● **TASK**
Your job with the data below is to output exactly the lines from the one holding "Sr8YIn7 (P-3) |" down to the one holding "Ba0.2Na0.616Li0.084Ta0.8Ti0.3O3: 12.51 172", both included, and no others.

● **GIVEN ENTRIES**

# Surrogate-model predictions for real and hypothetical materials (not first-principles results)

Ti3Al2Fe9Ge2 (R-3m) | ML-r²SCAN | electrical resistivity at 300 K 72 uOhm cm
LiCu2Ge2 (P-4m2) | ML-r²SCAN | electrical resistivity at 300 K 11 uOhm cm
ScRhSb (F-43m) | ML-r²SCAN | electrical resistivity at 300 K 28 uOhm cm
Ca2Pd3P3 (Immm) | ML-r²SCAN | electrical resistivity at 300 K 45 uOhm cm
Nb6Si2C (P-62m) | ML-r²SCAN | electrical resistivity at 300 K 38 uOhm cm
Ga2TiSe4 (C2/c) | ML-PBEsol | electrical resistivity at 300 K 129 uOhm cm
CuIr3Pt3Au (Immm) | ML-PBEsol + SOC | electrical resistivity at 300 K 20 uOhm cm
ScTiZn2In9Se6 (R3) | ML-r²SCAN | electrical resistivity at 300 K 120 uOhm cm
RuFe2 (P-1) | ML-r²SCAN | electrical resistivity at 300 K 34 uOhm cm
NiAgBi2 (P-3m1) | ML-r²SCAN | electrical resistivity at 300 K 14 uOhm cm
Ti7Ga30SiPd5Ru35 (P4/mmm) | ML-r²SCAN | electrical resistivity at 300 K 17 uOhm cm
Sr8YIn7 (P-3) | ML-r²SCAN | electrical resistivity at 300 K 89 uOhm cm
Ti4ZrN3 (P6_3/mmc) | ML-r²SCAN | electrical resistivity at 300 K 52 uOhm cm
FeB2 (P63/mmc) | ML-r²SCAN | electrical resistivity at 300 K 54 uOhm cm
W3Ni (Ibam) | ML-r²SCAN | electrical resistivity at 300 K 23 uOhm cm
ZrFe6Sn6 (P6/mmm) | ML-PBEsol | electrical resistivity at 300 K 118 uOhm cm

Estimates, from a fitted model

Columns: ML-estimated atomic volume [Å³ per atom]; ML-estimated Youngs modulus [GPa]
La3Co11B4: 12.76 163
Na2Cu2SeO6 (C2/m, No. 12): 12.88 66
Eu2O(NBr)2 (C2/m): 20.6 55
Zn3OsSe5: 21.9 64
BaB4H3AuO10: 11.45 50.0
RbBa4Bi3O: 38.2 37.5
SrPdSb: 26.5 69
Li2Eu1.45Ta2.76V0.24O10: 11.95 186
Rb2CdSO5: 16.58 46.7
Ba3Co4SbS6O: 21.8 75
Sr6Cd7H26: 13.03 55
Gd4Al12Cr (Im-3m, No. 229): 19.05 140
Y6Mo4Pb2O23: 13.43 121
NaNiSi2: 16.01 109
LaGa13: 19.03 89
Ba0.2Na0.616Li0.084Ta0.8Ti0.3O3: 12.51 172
* * *
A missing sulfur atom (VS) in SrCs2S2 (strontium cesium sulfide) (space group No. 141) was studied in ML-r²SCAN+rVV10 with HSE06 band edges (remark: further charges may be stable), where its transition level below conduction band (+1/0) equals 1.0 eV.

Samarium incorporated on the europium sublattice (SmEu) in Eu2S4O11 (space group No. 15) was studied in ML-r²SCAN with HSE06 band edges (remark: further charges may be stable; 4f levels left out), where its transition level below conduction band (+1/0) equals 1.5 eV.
--
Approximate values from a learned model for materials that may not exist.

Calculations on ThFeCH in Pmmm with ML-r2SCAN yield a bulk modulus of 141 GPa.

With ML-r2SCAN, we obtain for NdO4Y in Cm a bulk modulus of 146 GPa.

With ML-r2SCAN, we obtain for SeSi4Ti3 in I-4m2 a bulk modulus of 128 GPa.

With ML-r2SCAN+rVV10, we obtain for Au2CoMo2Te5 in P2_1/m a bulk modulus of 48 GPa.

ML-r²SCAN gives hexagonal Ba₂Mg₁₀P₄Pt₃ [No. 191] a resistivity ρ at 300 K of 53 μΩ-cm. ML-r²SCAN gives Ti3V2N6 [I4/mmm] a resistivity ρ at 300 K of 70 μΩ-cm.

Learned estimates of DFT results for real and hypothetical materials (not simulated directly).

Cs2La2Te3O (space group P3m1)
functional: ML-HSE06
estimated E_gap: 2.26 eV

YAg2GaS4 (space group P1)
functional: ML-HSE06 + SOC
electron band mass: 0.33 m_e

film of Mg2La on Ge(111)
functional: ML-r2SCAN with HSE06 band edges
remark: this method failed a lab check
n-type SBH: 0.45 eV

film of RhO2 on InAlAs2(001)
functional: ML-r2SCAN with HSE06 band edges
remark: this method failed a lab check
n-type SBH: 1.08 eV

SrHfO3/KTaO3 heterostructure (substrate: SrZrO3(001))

● **OUTPUT FOR THIS EXERCISE**
Sr8YIn7 (P-3) | ML-r²SCAN | electrical resistivity at 300 K 89 uOhm cm
Ti4ZrN3 (P6_3/mmc) | ML-r²SCAN | electrical resistivity at 300 K 52 uOhm cm
FeB2 (P63/mmc) | ML-r²SCAN | electrical resistivity at 300 K 54 uOhm cm
W3Ni (Ibam) | ML-r²SCAN | electrical resistivity at 300 K 23 uOhm cm
ZrFe6Sn6 (P6/mmm) | ML-PBEsol | electrical resistivity at 300 K 118 uOhm cm

Estimates, from a fitted model

Columns: ML-estimated atomic volume [Å³ per atom]; ML-estimated Youngs modulus [GPa]
La3Co11B4: 12.76 163
Na2Cu2SeO6 (C2/m, No. 12): 12.88 66
Eu2O(NBr)2 (C2/m): 20.6 55
Zn3OsSe5: 21.9 64
BaB4H3AuO10: 11.45 50.0
RbBa4Bi3O: 38.2 37.5
SrPdSb: 26.5 69
Li2Eu1.45Ta2.76V0.24O10: 11.95 186
Rb2CdSO5: 16.58 46.7
Ba3Co4SbS6O: 21.8 75
Sr6Cd7H26: 13.03 55
Gd4Al12Cr (Im-3m, No. 229): 19.05 140
Y6Mo4Pb2O23: 13.43 121
NaNiSi2: 16.01 109
LaGa13: 19.03 89
Ba0.2Na0.616Li0.084Ta0.8Ti0.3O3: 12.51 172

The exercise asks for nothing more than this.